WHAT IS NEEDED: All lines containing the string "optical" must be copied from the entries.

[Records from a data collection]
>>

{"formula": "BiLi₂NaBr₆", "sg": "R3̄, rhombohedral", "case": "(0001) in-plane biaxial strain of +0.75%", "xc": "r²SCAN", "static permittivity": 12}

Calculated properties

As measured, Sc2Si2O7 (C2/m) has a density of 3.39 g/cm³. r2SCAN predicts that thortveitite (scandium pyrosilicate) has a density of 3.39 g/cm³, an energy above competing phases of -31 meV/atom and a cohesive energy of 6.83 eV/atom.

r2SCAN gives ZrAuGa (F-43m, cubic) a density of 9.67 g/cm³, an energy above competing phases of 31 meV/atom and a cohesive energy of 4.63 eV/atom.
First-principles data

- CaGeN in P4/nmm, (1 1 1) face: r2SCAN+rVV10 surface energy γ 0.89 J m-2
- Fe2YGe2 in I4/mmm, (1 0 2) face: DFT-r2SCAN surface energy γ 1.44 J m-2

[r2SCAN] La2O2Se in I4/mmm, tetragonal, ε_biax = +1% in the (001) plane (remark: without LO-TO splitting): highest Γ-point phonon frequency = 435 1/cm
[PBEsol] Ga4AlP3As2 in R3m, -3% biaxial strain in the (10-10) plane (remark: without LO-TO splitting): highest Γ-point phonon frequency = 445 1/cm
[PBEsol] LaAuSe2 in C2/m, monoclinic (remark: without LO-TO splitting): highest Γ-point phonon frequency = 235 1/cm
[DD-RSH-CAM] Ba2Ag2SeTeF2 in P4mm, tetragonal, ε_biax = -1.5% in the (100) plane: theoretical direct band gap = 2.825 eV
[PET-OMat-S+D3(BJ) (machine-learned potential)] CdBe7S5Se3 in P3m1 (remark: without LO-TO splitting): highest Γ-point phonon frequency = 654 1/cm
[BEEF-vdW] NbCu in P4/mmm (remark: without LO-TO splitting): highest Γ-point phonon frequency = 228 1/cm
[r2SCAN] ZrTiMoLi in F-43m, cubic: atomic volume = 17.0 Å3/atom
[r2SCAN] WAlS4 in Cmmm, orthorhombic, under +5.4% shear between [100] and [001]: lowest zone-center optical phonon frequency (negative if imaginary) = -156.0 1/cm
[PET-OMat-S (machine-learned potential)] V2Mn in I4/mmm, tetragonal: atomic volume = 12.3 Å3/atom
[r2SCAN] Sn3Si3N8 in R-3m, rhombohedral: formation energy from the elements = -0.39 eV/atom
[LDA] BN in Fmm2, orthorhombic, under +5.4% shear between [001] and [010]: strain-induced change in total energy = -0.296 meV/atom, shear component of the stress tensor = -0.196 GPa
[PET-OMat-S (machine-learned potential)] Ag2ZnSnTe4 in I-4, tetragonal: lowest zone-center optical phonon frequency (negative if imaginary) = 29.34 1/cm
[PBEsol+DMFT] Nb2C in P-3m1, trigonal: largest paramagnetic-state d-shell local moment at long times = 0.048 Bohr magnetons, largest equal-time local magnetic moment of any d shell = 1.683 Bohr magnetons, effective mass enhancement = 1.078
[PBEsol] Sc2SbSe in P4/mmm: atomic volume = 22.2 Å3/atom
[r2SCAN+D3(BJ)] CaB2HfO6 in R-3c, rhombohedral: average high-frequency dielectric constant = 3.180, mean long-wavelength refractive index = 1.783, birefringence (ne − no) = -0.121
[r2SCAN] BaSrZn in P4/mmm, tetragonal: density of electronic states g(E) within roughly 0.2 eV on either side of the Fermi level = 0.904 states/eV per atom, isotropically averaged Drude plasma energy = 3.371 eV, basal-plane Drude plasma energy ħω_p = 3.648 eV, Drude plasma energy ħω_p along the c axis = 2.733 eV, directionally averaged resistivity–mean free path product = 20.29 10⁻¹⁶ Ω m², basal-plane ρλ = 17.50 10⁻¹⁶ Ω m²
DFT (PBEsol) run on MnW3B8 (Fmmm) (remark: not the ground state) finished: bulk modulus B = 301 GPa
PBEsol+U+D3(BJ)-ATM run on tetragonal VNbO5 (P4/nmm, #129) finished: bulk modulus B = 63 GPa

<<

ANSWER TO THIS PROBLEM:
[r2SCAN] WAlS4 in Cmmm, orthorhombic, under +5.4% shear between [100] and [001]: lowest zone-center optical phonon frequency (negative if imaginary) = -156.0 1/cm
[PET-OMat-S (machine-learned potential)] Ag2ZnSnTe4 in I-4, tetragonal: lowest zone-center optical phonon frequency (negative if imaginary) = 29.34 1/cm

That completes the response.